■ Exercise aim ■
Check every line below for the word "reconstruction" and copy the ones that have it.

■ Input material ■
Segment Open

r2SCAN+rVV10 gives a neutral In atom on Ga's site in clean GaAs(001)-c(4×4)α surface (1.28 nm² slab cell) (remark: this method missed its lab check) an energy of the atom in the outermost layer relative to the ninth layer of -0.19 eV, a segregation energy from the ninth atomic layer to the third atomic layer (negative if favourable) of -0.18 eV, a segregation energy from the ninth atomic layer to the fifth atomic layer (negative if favourable) of -0.02 eV and a segregation energy from the ninth atomic layer to the seventh atomic layer (negative if favourable) of -0.03 eV.
rev-vdW-DF2//r2SCAN+rVV10 predicts that a neutral Bi atom on Si's site in clean Si(001)-2×1 (2.36 nm² cell) (remark: r2SCAN+rVV10 missed its lab check) has an energy of the atom in the outermost layer relative to the ninth layer of -2.12 eV, a segregation energy to the 2nd atomic layer from the 9th (negative = energetically favored) of -0.66 eV, a segregation energy from layer 9 to layer 3 (between dimer rows), negative if favorable of -0.47 eV, a layer-9-to-layer-3 segregation energy, beneath-dimer-row position, negative values favour segregation of -0.22 eV, a ΔE(9→4) between dimer rows, negative when favorable of -0.41 eV and a ΔE<sub>seg</sub> (L9 → L4, sub-dimer-row site), <0 favourable of -0.23 eV.
rev-vdW-DF2//r2SCAN+rVV10 gives a neutral As atom on Ge's site in (2×1) phase of Cl-covered Ge(001) (1.28 nm² slab cell) (remark: r2SCAN+rVV10 missed its lab check) an energy of the atom in the outermost layer relative to the ninth layer of 0.26 eV, a segregation energy to the 2nd atomic layer from the 9th (negative = energetically favored) of -0.27 eV, a segregation energy from layer 9 to layer 3 (between dimer rows), negative if favorable of -0.01 eV, a layer-9-to-layer-3 segregation energy, beneath-dimer-row position, negative values favour segregation of -0.21 eV, a ΔE(9→4) between dimer rows, negative when favorable of -0.10 eV and a ΔE<sub>seg</sub> (L9 → L4, sub-dimer-row site), <0 favourable of -0.14 eV.
r2SCAN+rVV10 predicts that a neutral Sn atom on Si's site in −3.0% biaxially strained Si(001)-2×1 with H termination (periodic cell with a 2.22 nm² cross section) (remark: this method missed its lab check) has a segregation energy from the ninth atomic layer to the top atomic layer (negative if favourable) of -0.25 eV, a segregation energy from the ninth atomic layer to the second atomic layer (negative if favourable) of -0.18 eV, a segregation energy from the ninth atomic layer to the third atomic layer (between the dimer rows) (negative if favourable) of -0.23 eV, a segregation energy from the ninth atomic layer to the third atomic layer (under a dimer row) (negative if favourable) of 0.02 eV, a segregation energy from the ninth atomic layer to the fourth atomic layer (between the dimer rows) (negative if favourable) of -0.20 eV and a segregation energy from the ninth atomic layer to the fourth atomic layer (under a dimer row) (negative if favourable) of 0.15 eV.
r2SCAN+rVV10 predicts that a neutral B atom on Ge's site in clean germanium (001) surface with a 2×1 reconstruction (1.28 nm² slab cell) (remark: this method missed its lab check) has an energy of the atom in the outermost layer relative to the ninth layer of 0.06 eV, a segregation energy from layer 9 to layer 3 (between dimer rows), negative if favorable of 0.31 eV, a layer-9-to-layer-3 segregation energy, beneath-dimer-row position, negative values favour segregation of 0.04 eV, a ΔE(9→4) between dimer rows, negative when favorable of 0.21 eV, a ΔE<sub>seg</sub> (L9 → L4, sub-dimer-row site), <0 favourable of -0.18 eV and an E(layer 6) − E(layer 9) of -0.01 eV.
rev-vdW-DF2//r2SCAN+rVV10 predicts that a neutral Ga atom on Si's site in hydrogen-covered silicon (001)-2×1 surface with its in-plane lattice parameter changed by +3.0% (2.51 nm² slab cell) (remark: r2SCAN+rVV10 missed its lab check) has an energy of the atom in the outermost layer relative to the ninth layer of 0.29 eV, a segregation energy to the 2nd atomic layer from the 9th (negative = energetically favored) of 0.08 eV, a segregation energy from layer 9 to layer 3 (between dimer rows), negative if favorable of -0.15 eV, a layer-9-to-layer-3 segregation energy, beneath-dimer-row position, negative values favour segregation of 0.22 eV, a ΔE(9→4) between dimer rows, negative when favorable of -0.08 eV and a ΔE<sub>seg</sub> (L9 → L4, sub-dimer-row site), <0 favourable of 0.14 eV.
RPBE//r2SCAN+rVV10 gives a neutral Sb atom on Si's site in hydrogen-covered silicon (001)-2×1 surface with its in-plane lattice parameter changed by +3.0% (2.51 nm² slab cell) (remark: r2SCAN+rVV10 missed its lab check) an energy of the atom in the outermost layer relative to the ninth layer of 0.25 eV, a segregation energy to the 2nd atomic layer from the 9th (negative = energetically favored) of -0.11 eV, a segregation energy from layer 9 to layer 3 (between dimer rows), negative if favorable of -0.15 eV, a layer-9-to-layer-3 segregation energy, beneath-dimer-row position, negative values favour segregation of 0.06 eV, a ΔE(9→4) between dimer rows, negative when favorable of -0.12 eV and a ΔE<sub>seg</sub> (L9 → L4, sub-dimer-row site), <0 favourable of 0.08 eV.
rev-vdW-DF2//r2SCAN+rVV10 gives a neutral C atom on Si's site in clean silicon (001) surface with a 2×1 reconstruction (2.36 nm² slab cell) (remark: r2SCAN+rVV10 missed its lab check) an energy of the atom in the outermost layer relative to the ninth layer of -0.69 eV, a segregation energy to the 2nd atomic layer from the 9th (negative = energetically favored) of -0.18 eV, a segregation energy from layer 9 to layer 3 (between dimer rows), negative if favorable of 0.37 eV, a layer-9-to-layer-3 segregation energy, beneath-dimer-row position, negative values favour segregation of -0.64 eV, a ΔE(9→4) between dimer rows, negative when favorable of 0.27 eV and a ΔE<sub>seg</sub> (L9 → L4, sub-dimer-row site), <0 favourable of -0.60 eV.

Segment Closed

■ Answer to this task ■
r2SCAN+rVV10 predicts that a neutral B atom on Ge's site in clean germanium (001) surface with a 2×1 reconstruction (1.28 nm² slab cell) (remark: this method missed its lab check) has an energy of the atom in the outermost layer relative to the ninth layer of 0.06 eV, a segregation energy from layer 9 to layer 3 (between dimer rows), negative if favorable of 0.31 eV, a layer-9-to-layer-3 segregation energy, beneath-dimer-row position, negative values favour segregation of 0.04 eV, a ΔE(9→4) between dimer rows, negative when favorable of 0.21 eV, a ΔE<sub>seg</sub> (L9 → L4, sub-dimer-row site), <0 favourable of -0.18 eV and an E(layer 6) − E(layer 9) of -0.01 eV.
rev-vdW-DF2//r2SCAN+rVV10 gives a neutral C atom on Si's site in clean silicon (001) surface with a 2×1 reconstruction (2.36 nm² slab cell) (remark: r2SCAN+rVV10 missed its lab check) an energy of the atom in the outermost layer relative to the ninth layer of -0.69 eV, a segregation energy to the 2nd atomic layer from the 9th (negative = energetically favored) of -0.18 eV, a segregation energy from layer 9 to layer 3 (between dimer rows), negative if favorable of 0.37 eV, a layer-9-to-layer-3 segregation energy, beneath-dimer-row position, negative values favour segregation of -0.64 eV, a ΔE(9→4) between dimer rows, negative when favorable of 0.27 eV and a ΔE<sub>seg</sub> (L9 → L4, sub-dimer-row site), <0 favourable of -0.60 eV.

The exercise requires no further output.